Task description: The entries that follow include a run beginning at the line with "biaxial strain in" and ending at the line with "by +1.5% in the (0001)"; restate that run word for word and leave the rest out.

Stored data entries
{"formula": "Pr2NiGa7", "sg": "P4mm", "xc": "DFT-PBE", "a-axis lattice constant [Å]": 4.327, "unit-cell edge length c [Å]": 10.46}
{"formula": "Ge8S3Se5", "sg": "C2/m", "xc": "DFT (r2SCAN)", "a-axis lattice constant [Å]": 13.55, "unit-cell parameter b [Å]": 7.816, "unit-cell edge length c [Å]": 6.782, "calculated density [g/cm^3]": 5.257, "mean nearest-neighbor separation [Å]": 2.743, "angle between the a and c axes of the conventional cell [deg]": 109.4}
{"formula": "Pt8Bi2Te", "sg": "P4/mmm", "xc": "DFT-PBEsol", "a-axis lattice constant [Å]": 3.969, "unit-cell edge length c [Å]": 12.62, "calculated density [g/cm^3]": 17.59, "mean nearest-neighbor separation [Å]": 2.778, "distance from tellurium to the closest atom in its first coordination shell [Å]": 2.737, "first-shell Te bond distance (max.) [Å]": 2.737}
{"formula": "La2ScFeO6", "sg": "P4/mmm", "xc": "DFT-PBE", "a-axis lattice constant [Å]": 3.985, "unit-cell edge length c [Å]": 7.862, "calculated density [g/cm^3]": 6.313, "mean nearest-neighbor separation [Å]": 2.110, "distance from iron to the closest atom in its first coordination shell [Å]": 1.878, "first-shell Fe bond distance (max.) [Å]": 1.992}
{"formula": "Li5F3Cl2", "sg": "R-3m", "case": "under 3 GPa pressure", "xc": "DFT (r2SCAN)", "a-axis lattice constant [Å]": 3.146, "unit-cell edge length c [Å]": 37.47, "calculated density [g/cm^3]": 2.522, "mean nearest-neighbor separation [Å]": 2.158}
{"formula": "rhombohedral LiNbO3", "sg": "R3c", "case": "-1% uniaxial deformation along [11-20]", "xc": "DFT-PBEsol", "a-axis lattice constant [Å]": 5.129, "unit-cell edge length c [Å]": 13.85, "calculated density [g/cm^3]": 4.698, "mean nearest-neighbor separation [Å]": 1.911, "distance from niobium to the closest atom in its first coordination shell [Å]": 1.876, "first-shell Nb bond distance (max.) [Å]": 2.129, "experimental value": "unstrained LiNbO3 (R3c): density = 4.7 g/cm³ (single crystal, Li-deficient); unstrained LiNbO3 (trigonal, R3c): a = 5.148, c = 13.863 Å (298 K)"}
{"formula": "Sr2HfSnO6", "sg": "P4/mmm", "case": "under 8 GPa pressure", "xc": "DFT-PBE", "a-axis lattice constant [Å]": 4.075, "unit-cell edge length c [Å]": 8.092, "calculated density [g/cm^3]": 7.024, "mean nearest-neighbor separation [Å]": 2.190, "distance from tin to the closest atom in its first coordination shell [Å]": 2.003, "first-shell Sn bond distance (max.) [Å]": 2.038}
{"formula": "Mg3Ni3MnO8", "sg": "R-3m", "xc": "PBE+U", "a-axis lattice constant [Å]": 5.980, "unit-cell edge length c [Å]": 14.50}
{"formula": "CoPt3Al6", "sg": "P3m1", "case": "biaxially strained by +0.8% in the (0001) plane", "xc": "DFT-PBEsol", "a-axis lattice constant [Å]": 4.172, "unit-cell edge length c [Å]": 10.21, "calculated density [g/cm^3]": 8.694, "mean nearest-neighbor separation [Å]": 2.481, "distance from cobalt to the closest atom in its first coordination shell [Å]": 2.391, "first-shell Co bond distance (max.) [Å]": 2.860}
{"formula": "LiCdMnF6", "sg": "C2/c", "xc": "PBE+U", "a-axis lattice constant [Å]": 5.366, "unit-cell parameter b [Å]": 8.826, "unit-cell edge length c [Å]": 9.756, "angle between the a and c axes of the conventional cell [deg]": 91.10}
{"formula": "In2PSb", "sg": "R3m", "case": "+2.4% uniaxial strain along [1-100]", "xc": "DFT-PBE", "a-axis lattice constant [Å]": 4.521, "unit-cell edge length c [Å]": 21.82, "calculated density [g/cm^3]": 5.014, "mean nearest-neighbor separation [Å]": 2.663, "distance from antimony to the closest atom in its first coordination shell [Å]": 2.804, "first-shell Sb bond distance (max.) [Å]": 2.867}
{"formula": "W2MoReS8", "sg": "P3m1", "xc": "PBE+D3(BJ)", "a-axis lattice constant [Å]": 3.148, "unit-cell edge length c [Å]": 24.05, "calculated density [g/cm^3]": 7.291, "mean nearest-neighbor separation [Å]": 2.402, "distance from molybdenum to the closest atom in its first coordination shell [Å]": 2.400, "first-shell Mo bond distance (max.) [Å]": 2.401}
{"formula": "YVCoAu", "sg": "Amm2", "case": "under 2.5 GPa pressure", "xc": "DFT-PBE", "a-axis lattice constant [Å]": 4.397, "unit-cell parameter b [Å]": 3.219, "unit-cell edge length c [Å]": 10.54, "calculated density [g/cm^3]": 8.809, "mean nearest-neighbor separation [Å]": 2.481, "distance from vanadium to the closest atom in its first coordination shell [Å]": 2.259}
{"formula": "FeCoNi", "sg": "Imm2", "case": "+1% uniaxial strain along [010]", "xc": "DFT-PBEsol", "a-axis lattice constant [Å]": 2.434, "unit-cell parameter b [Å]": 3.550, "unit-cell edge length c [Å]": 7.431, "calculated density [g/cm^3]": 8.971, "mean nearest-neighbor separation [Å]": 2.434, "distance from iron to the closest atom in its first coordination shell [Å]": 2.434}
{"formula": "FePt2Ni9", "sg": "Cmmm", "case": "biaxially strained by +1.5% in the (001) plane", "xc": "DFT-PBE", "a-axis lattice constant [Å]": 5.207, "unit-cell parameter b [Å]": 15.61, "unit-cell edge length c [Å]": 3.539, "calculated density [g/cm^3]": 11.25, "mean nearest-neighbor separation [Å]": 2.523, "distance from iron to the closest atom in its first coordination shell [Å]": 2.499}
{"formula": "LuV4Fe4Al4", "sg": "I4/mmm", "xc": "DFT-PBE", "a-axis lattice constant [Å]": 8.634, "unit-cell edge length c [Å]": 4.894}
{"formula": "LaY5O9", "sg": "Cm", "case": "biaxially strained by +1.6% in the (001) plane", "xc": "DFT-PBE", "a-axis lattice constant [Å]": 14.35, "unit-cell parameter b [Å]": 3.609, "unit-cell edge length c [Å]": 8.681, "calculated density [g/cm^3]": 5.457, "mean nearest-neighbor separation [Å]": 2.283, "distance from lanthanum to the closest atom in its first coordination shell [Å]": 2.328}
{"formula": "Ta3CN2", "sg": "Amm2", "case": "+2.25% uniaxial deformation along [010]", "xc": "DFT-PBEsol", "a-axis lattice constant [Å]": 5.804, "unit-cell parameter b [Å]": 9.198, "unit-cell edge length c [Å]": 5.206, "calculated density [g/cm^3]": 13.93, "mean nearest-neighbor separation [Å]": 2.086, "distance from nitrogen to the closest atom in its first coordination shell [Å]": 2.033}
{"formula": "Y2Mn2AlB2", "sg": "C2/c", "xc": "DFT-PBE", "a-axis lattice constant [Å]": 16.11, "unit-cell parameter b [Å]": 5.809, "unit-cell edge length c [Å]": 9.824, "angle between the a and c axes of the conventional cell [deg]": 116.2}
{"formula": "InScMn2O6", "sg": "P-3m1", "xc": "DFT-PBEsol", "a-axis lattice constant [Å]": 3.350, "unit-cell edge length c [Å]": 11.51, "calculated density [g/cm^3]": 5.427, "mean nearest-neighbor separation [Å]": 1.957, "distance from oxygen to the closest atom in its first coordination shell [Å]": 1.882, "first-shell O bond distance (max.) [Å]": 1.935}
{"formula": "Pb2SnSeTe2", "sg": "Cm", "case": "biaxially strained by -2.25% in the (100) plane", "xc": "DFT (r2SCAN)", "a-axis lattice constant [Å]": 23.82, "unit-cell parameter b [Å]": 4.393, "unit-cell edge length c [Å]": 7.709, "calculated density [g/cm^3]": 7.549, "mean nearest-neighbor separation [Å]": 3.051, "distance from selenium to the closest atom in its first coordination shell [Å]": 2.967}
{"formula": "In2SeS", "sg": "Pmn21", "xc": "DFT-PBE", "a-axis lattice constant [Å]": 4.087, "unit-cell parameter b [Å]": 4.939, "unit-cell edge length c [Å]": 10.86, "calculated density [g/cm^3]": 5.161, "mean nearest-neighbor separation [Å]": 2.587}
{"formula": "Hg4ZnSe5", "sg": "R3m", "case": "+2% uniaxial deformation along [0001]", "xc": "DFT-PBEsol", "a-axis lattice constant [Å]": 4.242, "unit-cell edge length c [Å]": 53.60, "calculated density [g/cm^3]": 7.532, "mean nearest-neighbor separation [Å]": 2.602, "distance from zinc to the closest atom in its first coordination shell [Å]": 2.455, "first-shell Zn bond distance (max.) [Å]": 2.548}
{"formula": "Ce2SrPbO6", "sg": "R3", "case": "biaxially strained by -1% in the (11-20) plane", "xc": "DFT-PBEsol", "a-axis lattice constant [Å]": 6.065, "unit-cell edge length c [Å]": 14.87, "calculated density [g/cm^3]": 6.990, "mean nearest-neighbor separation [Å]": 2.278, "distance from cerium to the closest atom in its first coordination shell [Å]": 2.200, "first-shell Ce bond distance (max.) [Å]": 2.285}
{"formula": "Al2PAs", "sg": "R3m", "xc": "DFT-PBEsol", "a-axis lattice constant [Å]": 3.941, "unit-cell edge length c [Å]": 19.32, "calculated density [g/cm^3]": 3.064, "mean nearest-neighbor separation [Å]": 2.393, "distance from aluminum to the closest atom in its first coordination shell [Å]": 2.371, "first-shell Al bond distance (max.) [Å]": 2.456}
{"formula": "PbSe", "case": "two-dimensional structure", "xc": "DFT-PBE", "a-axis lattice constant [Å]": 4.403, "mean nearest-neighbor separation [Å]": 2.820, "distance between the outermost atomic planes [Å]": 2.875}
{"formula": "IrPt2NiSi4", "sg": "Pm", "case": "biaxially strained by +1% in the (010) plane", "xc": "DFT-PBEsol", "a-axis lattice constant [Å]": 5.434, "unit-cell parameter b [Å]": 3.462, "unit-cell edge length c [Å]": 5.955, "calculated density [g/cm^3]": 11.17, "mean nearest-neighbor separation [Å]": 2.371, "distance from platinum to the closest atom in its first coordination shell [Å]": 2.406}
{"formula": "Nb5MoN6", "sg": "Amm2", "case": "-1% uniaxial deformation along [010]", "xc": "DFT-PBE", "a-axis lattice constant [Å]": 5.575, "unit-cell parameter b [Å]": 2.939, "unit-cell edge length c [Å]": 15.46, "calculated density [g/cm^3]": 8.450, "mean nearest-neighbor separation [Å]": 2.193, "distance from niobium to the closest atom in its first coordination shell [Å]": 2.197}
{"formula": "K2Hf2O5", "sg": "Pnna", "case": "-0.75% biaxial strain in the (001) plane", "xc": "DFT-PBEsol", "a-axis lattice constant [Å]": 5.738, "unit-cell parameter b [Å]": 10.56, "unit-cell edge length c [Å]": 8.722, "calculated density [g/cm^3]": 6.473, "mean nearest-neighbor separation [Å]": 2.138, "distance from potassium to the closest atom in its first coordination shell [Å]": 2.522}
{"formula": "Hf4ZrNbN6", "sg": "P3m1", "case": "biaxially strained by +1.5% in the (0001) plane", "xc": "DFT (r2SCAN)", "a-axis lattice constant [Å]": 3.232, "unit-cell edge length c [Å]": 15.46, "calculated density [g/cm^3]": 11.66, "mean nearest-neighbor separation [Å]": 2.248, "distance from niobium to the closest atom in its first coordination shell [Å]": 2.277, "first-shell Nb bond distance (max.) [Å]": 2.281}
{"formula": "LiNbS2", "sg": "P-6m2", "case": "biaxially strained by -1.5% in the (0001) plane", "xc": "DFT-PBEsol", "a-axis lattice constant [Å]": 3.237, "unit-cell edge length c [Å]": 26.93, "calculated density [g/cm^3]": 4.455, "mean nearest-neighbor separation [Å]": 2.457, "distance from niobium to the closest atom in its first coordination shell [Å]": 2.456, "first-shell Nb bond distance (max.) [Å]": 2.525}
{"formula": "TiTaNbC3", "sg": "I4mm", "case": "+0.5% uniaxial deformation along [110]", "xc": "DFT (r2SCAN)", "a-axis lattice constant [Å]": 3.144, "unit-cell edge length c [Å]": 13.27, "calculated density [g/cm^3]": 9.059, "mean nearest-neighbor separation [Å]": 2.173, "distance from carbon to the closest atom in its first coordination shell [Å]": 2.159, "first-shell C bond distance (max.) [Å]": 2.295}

Written solution:
{"formula": "K2Hf2O5", "sg": "Pnna", "case": "-0.75% biaxial strain in the (001) plane", "xc": "DFT-PBEsol", "a-axis lattice constant [Å]": 5.738, "unit-cell parameter b [Å]": 10.56, "unit-cell edge length c [Å]": 8.722, "calculated density [g/cm^3]": 6.473, "mean nearest-neighbor separation [Å]": 2.138, "distance from potassium to the closest atom in its first coordination shell [Å]": 2.522}
{"formula": "Hf4ZrNbN6", "sg": "P3m1", "case": "biaxially strained by +1.5% in the (0001) plane", "xc": "DFT (r2SCAN)", "a-axis lattice constant [Å]": 3.232, "unit-cell edge length c [Å]": 15.46, "calculated density [g/cm^3]": 11.66, "mean nearest-neighbor separation [Å]": 2.248, "distance from niobium to the closest atom in its first coordination shell [Å]": 2.277, "first-shell Nb bond distance (max.) [Å]": 2.281}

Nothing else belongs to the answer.